**TASK DESCRIPTION:** Lines from the top of the entries down to the line with "matrix element C11" must be set down exactly as they stand, with both ends retained.

══ RECORDS TO USE

{"compound": "Ca2PbTe3", "space_group": "P-3m1", "method": "mTASK", "directionally averaged hole effective mass (harmonic mean) [mₑ]": 0.372}
{"compound": "ZrSn2S3Se3", "space_group": "P3m1", "method": "r2SCAN+D3(BJ)", "directionally averaged hole effective mass (harmonic mean) [mₑ]": 0.289}
{"compound": "Al6As5Sb", "space_group": "P-4m2", "method": "TASK", "remark": "doubtful", "directionally averaged hole effective mass (harmonic mean) [mₑ]": 0.348}
{"compound": "Cd2Mg3ZnS6", "space_group": "P1", "method": "r2SCAN meta-GGA", "directionally averaged hole effective mass (harmonic mean) [mₑ]": 0.559, "max. Γ phonon freq. (computed cell) [cm^-1]": 359.4, "enthalpy of mixing ΔH_mix from the Cc end members CdZn2S3 and CdMg2S3 [meV/atom]": 3.648}
{"compound": "Al5P3As2", "space_group": "Imm2", "method": "optB88-vdW", "directionally averaged hole effective mass (harmonic mean) [mₑ]": 0.420}
{"compound": "Ba2AuO2F", "space_group": "R-3m", "method": "optB86b-vdW", "remark": "doubtful", "directionally averaged hole effective mass (harmonic mean) [mₑ]": 3.851}
{"compound": "Ca2BiNbO6", "space_group": "R-3", "method": "DFT (PBEsol)", "directionally averaged hole effective mass (harmonic mean) [mₑ]": 0.515, "G_H [GPa]": 61.77, "VRH Young's modulus [GPa]": 160.2, "stiffness matrix element C11 [GPa]": 246.0, "stiffness matrix element C12 [GPa]": 115.5}
{"compound": "Cd5HgSe2Te4", "space_group": "C2", "method": "r2SCAN meta-GGA", "directionally averaged hole effective mass (harmonic mean) [mₑ]": 0.179, "max. Γ phonon freq. (computed cell) [cm^-1]": 169.2, "enthalpy of mixing ΔH_mix from the I-4m2 end members Hg3SeTe2 and Cd3SeTe2 [meV/atom]": 5.503}
{"compound": "YInO2S", "space_group": "P4mm", "method": "DFT (PBEsol)", "remark": "doubtful", "directionally averaged hole effective mass (harmonic mean) [mₑ]": 0.667}
{"compound": "CdZn3SeTe3", "space_group": "Amm2", "method": "r2SCAN meta-GGA", "directionally averaged hole effective mass (harmonic mean) [mₑ]": 0.235}
{"compound": "Al3As2Sb", "space_group": "P3m1", "method": "mTASK", "directionally averaged hole effective mass (harmonic mean) [mₑ]": 0.283}
{"compound": "NbRuBi", "space_group": "F-43m", "method": "r2SCAN meta-GGA", "directionally averaged hole effective mass (harmonic mean) [mₑ]": 0.639}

First-principles data

- Sr3WO6 [#14]: HSE06 theoretical band gap 4.5 eV
- IrPdPt [#164]: r²SCAN+rVV10, from the optical spectrum conduction-electron plasma energy 7.05 eV
- PbS2 [#164]: r²SCAN+rVV10 theoretical band gap 0.4 eV
- CsAgCuTaTe4 [#40]: r²SCAN theoretical density 5.86 g cm⁻³, E_compound − E_competing phases -4 meV per atom, cohesive energy of the solid 3.64 eV per atom
- TiTc2Si [#225], spin-orbit: if heavy: r²SCAN with the coupling to phonons electronic heat capacity coefficient calculated with r2SCAN, after any correction for spin-orbit interaction 15.05 mJ/(mol K²)
- CaGa2N2 [#194], (10-10) facet: r²SCAN VBM depth below vacuum 2.6 eV
- Ir2Pt6BeSi3 [#216]: r²SCAN theoretical density 15.49 g cm⁻³, E_compound − E_competing phases 21 meV per atom, cohesive energy of the solid 6.22 eV per atom, DOS at the Fermi level 0.31 per eV per atom
- CsZnSF [#63]: HSE06 atomic volume 25 Å3/atom
- Ca3Ta4O12F2 [#166]: r²SCAN net magnetic moment μ 0.0 Bohr magnetons per atom
- ZrSnTe3 [#70], (111) facet: r²SCAN VBM depth below vacuum 5.1 eV
- BaOs2Si2 [Pnma], (100) surface: r²SCAN workfunction 1.9 eV
- Ag2HgNi2O6 [#12], temperature: 300: Boltzmann equation in PET-MAD, on a structure that the potential relaxed and DFT didn't average lattice thermal conductivity at room temperature from the Boltzmann transport equation with a machine-learned potential 13.11 W/m·K, lattice thermal conductivity along the most conductive direction at room temperature from the Boltzmann transport equation with a machine-learned potential 17.83 W/m·K, phonon thermal conductivity κ_ph in the direction where it is lowest, from the Boltzmann equation with an ML potential at room temperature 9.24 W/m·K, κ_L anisotropy (max/min) at room temperature from the phonon BTE with an ML potential 1.93, directionally averaged lattice thermal conductivity κ_L of the isotopically pure crystal at room temperature from the phonon BTE with an ML potential 13.33 W/m·K, mean relative phonon linewidth at room temperature (BTE, machine-learning potential) 1.13 %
DFT results

formula  symmetry  theory  remark  formation energy [eV/atom]
ordered Zr0.5Ti0.5Se2  C2/m, no. 12  LDA  doubtful: it includes the strain energy of another functional's geometry  -1.27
First-principles data

* rhombohedral AsB4PSb2 (space group R3m), +0.5% uniaxial strain along [11-20]: r2SCAN volume 15.4 Å³ per atom
* tetragonal La2O5S2Zr2 (space group I4/mmm), at 6 GPa: r2SCAN (remark: without LO-TO splitting) highest zone-center phonon frequency 881 cm⁻¹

════

**TASK SOLUTION:**
{"compound": "Ca2PbTe3", "space_group": "P-3m1", "method": "mTASK", "directionally averaged hole effective mass (harmonic mean) [mₑ]": 0.372}
{"compound": "ZrSn2S3Se3", "space_group": "P3m1", "method": "r2SCAN+D3(BJ)", "directionally averaged hole effective mass (harmonic mean) [mₑ]": 0.289}
{"compound": "Al6As5Sb", "space_group": "P-4m2", "method": "TASK", "remark": "doubtful", "directionally averaged hole effective mass (harmonic mean) [mₑ]": 0.348}
{"compound": "Cd2Mg3ZnS6", "space_group": "P1", "method": "r2SCAN meta-GGA", "directionally averaged hole effective mass (harmonic mean) [mₑ]": 0.559, "max. Γ phonon freq. (computed cell) [cm^-1]": 359.4, "enthalpy of mixing ΔH_mix from the Cc end members CdZn2S3 and CdMg2S3 [meV/atom]": 3.648}
{"compound": "Al5P3As2", "space_group": "Imm2", "method": "optB88-vdW", "directionally averaged hole effective mass (harmonic mean) [mₑ]": 0.420}
{"compound": "Ba2AuO2F", "space_group": "R-3m", "method": "optB86b-vdW", "remark": "doubtful", "directionally averaged hole effective mass (harmonic mean) [mₑ]": 3.851}
{"compound": "Ca2BiNbO6", "space_group": "R-3", "method": "DFT (PBEsol)", "directionally averaged hole effective mass (harmonic mean) [mₑ]": 0.515, "G_H [GPa]": 61.77, "VRH Young's modulus [GPa]": 160.2, "stiffness matrix element C11 [GPa]": 246.0, "stiffness matrix element C12 [GPa]": 115.5}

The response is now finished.